* _What you are asked to do_
When you reach the line in the data below that contains "Sn 6.595 4.793 9.469", please start repeating lines exactly, and stop after the line that contains "Ga 4.063 0.002 14.123", repeating nothing else.
[[ Exercise data open ]]
Relaxed surfaces of GaSn2Bi (R3m)

Miller indices refer to the conventional cell with roughly a = 4.5 Å, c = 22.2 Å. A slab's termination, or an adsorbate's site, needn't be the most stable one. Unless it was free, the lattice is the bulk crystal's, which may come from another functional.

A (11-20) slab with Bi6Ga2 beyond the crystal's formula (Bi10Ga6Sn8), relaxed in r2SCAN+rVV10:
24
Lattice="7.865 0 0 -2.6387 7.4362 0 0 0 25.8489" pbc="T T F"
Bi 2.689 0.82 6.911
Bi 2.375 3.855 6.956
Bi 5.35 4.551 7.038
Ga -2.318 7.17 7.794
Ga -1.37 3.864 9.44
Sn 1.188 4.573 9.505
Sn 1.191 7.403 9.467
Bi 6.557 1.059 9.557
Ga 7.845 0.045 11.799
Sn 2.484 0.922 11.754
Sn 2.54 3.731 11.816
Bi 5.283 4.712 11.778
Sn 3.859 0.012 14.033
Ga 6.526 3.763 14.049
Bi 6.602 0.994 14.071
Sn 1.165 4.64 14.095
Sn 2.507 0.854 16.344
Bi 5.238 4.777 16.292
Ga -0.051 0.146 16.409
Sn 2.51 3.685 16.382
Ga -0.998 3.452 18.055
Bi 6.669 0.833 18.811
Bi 3.694 0.136 18.893
Bi 1.37 4.538 18.938

A (11-20) slab with Bi9Ga3 beyond the crystal's formula (Bi16Ga10Sn14), relaxed in r2SCAN+rVV10:
40
Lattice="7.8905 0 0 -2.6302 14.8243 0 0 0 23.5711" pbc="T T F"
Bi 2.473 4.6 6.924
Bi 0.244 11.33 6.933
Bi 5.165 12.023 6.925
Bi 5.109 0.798 7.027
Bi -0.103 8.296 7.028
Sn 5.257 3.718 7.32
Ga 2.291 7.208 7.777
Ga 4.901 14.619 7.78
Ga -1.126 7.473 9.433
Bi 1.445 0.887 9.533
Sn 1.349 3.818 9.513
Sn 6.614 4.833 9.501
Bi 4.09 8.31 9.529
Sn 3.975 11.249 9.485
Sn 1.299 12.176 9.497
Ga 1.471 14.82 9.466
Ga 0.075 0.023 11.786
Bi 5.325 0.869 11.786
Sn 5.32 3.776 11.786
Sn 2.708 4.793 11.786
Ga 2.724 7.453 11.786
Bi 0.072 8.253 11.786
Sn 0.05 11.156 11.786
Sn 5.323 12.187 11.786
Bi 1.445 0.887 14.038
Bi 4.09 8.31 14.043
Sn 1.349 3.818 14.058
Sn 6.614 4.833 14.07
Ga -1.126 7.473 14.138
Sn 3.975 11.249 14.086
Sn 1.299 12.176 14.074
Ga 1.471 14.82 14.105
Ga 2.291 7.208 15.794
Ga 4.901 14.619 15.791
Sn 5.257 3.718 16.251
Bi 5.109 0.798 16.545
Bi -0.103 8.296 16.543
Bi 2.473 4.6 16.647
Bi 0.244 11.33 16.638
Bi 5.165 12.023 16.647

A (11-20) slab with Bi4Sn4 beyond the crystal's formula (Bi8Ga4Sn12), relaxed in r2SCAN+rVV10:
24
Lattice="7.865 0 0 -2.6387 7.4362 0 0 0 25.8489" pbc="T T F"
Sn 2.688 0.647 6.702
Bi 7.618 0.065 7.037
Bi 5.386 4.483 7.02
Sn 2.81 3.314 7.673
Sn 3.829 0.199 9.355
Ga -1.339 3.835 9.427
Sn 1.157 4.767 9.455
Bi 6.609 1.06 9.687
Sn 2.502 0.977 11.732
Bi 5.286 4.681 11.745
Sn 2.5 3.805 11.78
Ga -2.592 7.435 11.88
Ga -1.273 3.717 13.969
Sn 3.82 0.087 14.069
Bi 6.605 0.963 14.104
Sn 1.183 4.696 14.117
Bi 5.29 4.778 16.162
Ga -0.019 0.117 16.422
Sn 2.477 1.049 16.394
Sn 2.51 3.917 16.494
Sn 1.49 7.033 18.176
Bi 6.705 0.765 18.829
Bi 6.299 3.783 18.811
Sn 1.369 4.365 19.147

A (11-20) slab with Bi3Ga9 beyond the crystal's formula (Bi10Ga16Sn14), relaxed in r2SCAN+rVV10:
40
Lattice="7.8905 0 0 -2.6302 14.8243 0 0 0 23.5711" pbc="T T F"
Bi 5.121 0.846 7.025
Bi -0.189 8.265 7.02
Sn 2.834 4.742 7.105
Ga -2.139 12.351 7.579
Ga 4.912 14.659 7.747
Ga 5.039 3.427 7.832
Ga 2.221 7.238 7.804
Ga -0.202 10.861 7.774
Ga 4.063 0.002 9.448
Sn 1.4 3.863 9.381
Sn 4.083 11.306 9.404
Sn 1.372 12.171 9.438
Bi 1.422 0.925 9.548
Sn 6.595 4.793 9.469
Ga -1.244 7.451 9.451
Bi 4.017 8.363 9.566
Ga 0.073 0.034 11.786
Bi 5.3 0.861 11.786
Sn 5.302 3.794 11.786
Sn 2.645 4.779 11.786
Ga 2.643 7.446 11.786
Bi 0.002 8.307 11.786
Sn 0.095 11.238 11.786
Sn 5.315 12.207 11.786
Bi 1.422 0.925 14.023
Bi 4.017 8.363 14.006
Ga 4.063 0.002 14.123
Sn 6.595 4.793 14.102
Ga -1.244 7.451 14.12
Sn 1.372 12.171 14.134
Sn 1.4 3.863 14.19
Sn 4.083 11.306 14.167
Ga 5.039 3.427 15.739
Ga 2.221 7.238 15.768
Ga -0.202 10.861 15.797
Ga 4.912 14.659 15.824
Ga -2.139 12.351 15.992
Bi 5.121 0.846 16.546
Sn 2.834 4.742 16.467
Bi -0.189 8.265 16.551

A (11-20) slab with Bi2Ga6 beyond the crystal's formula (Bi6Ga10Sn8), relaxed in r2SCAN+rVV10:
24
Lattice="7.865 0 0 -2.6387 7.4362 0 0 0 25.8489" pbc="T T F"
Bi 5.368 4.531 6.98
Ga 2.199 1.257 7.593
Ga 2.945 3.588 7.737
Ga -2.349 7.144 7.776
Sn 3.749 0.031 9.415
Ga -1.337 3.779 9.397
Sn 1.188 4.62 9.419
Bi 6.536 0.987 9.616
Bi 5.281 4.683 11.717
Sn 2.493 0.899 11.793
Sn 2.518 3.726 11.753
Ga 7.856 0.022 11.868
Ga 6.537 3.74 13.981
Sn 3.837 0.008 14.095
Bi 6.6 0.965 14.132
Sn 1.174 4.617 14.056
Bi 5.217 4.705 16.233
Sn 2.507 0.902 16.43
Sn 2.43 3.749 16.434
Ga -0.017 0.061 16.452
Ga -1.029 3.426 18.073
Ga 1.626 7.306 18.112
Ga 0.88 4.975 18.256
Bi 6.687 0.813 18.869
[[ Exercise data closed ]]
* _Answer below_
Sn 6.595 4.793 9.469
Ga -1.244 7.451 9.451
Bi 4.017 8.363 9.566
Ga 0.073 0.034 11.786
Bi 5.3 0.861 11.786
Sn 5.302 3.794 11.786
Sn 2.645 4.779 11.786
Ga 2.643 7.446 11.786
Bi 0.002 8.307 11.786
Sn 0.095 11.238 11.786
Sn 5.315 12.207 11.786
Bi 1.422 0.925 14.023
Bi 4.017 8.363 14.006
Ga 4.063 0.002 14.123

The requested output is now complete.